Exercise goal ->
Could you give the data below again, exactly and completely?

Information supplied ->
━━━━━━
* ScGaO3 (R-3), absolute temperature 300 K: ML-DFT-r2SCAN κ_L (isotopically pure) 10.0 W/m-K
* NaGaZr2(BO3)4 (R-3), temperature: 300: ML-DFT-r2SCAN isotropic average of the lattice thermal conductivity tensor at 300 K without isotopic disorder (phonon Boltzmann equation, r2SCAN meta-GGA) 4.7 W/m-K
* RbLaO2 (I-4m2), absolute temperature 300 K: ML-DFT-r2SCAN κ_L (isotopically pure) 4.7 W/m-K
* CaAl2O(BO3)2 (R-3c), absolute temperature 300 K: ML-DFT-r2SCAN κ_L (isotopically pure) 4.2 W/m-K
━━━━━━
Task response ->
* ScGaO3 (R-3), absolute temperature 300 K: ML-DFT-r2SCAN κ_L (isotopically pure) 10.0 W/m-K
* NaGaZr2(BO3)4 (R-3), temperature: 300: ML-DFT-r2SCAN isotropic average of the lattice thermal conductivity tensor at 300 K without isotopic disorder (phonon Boltzmann equation, r2SCAN meta-GGA) 4.7 W/m-K
* RbLaO2 (I-4m2), absolute temperature 300 K: ML-DFT-r2SCAN κ_L (isotopically pure) 4.7 W/m-K
* CaAl2O(BO3)2 (R-3c), absolute temperature 300 K: ML-DFT-r2SCAN κ_L (isotopically pure) 4.2 W/m-K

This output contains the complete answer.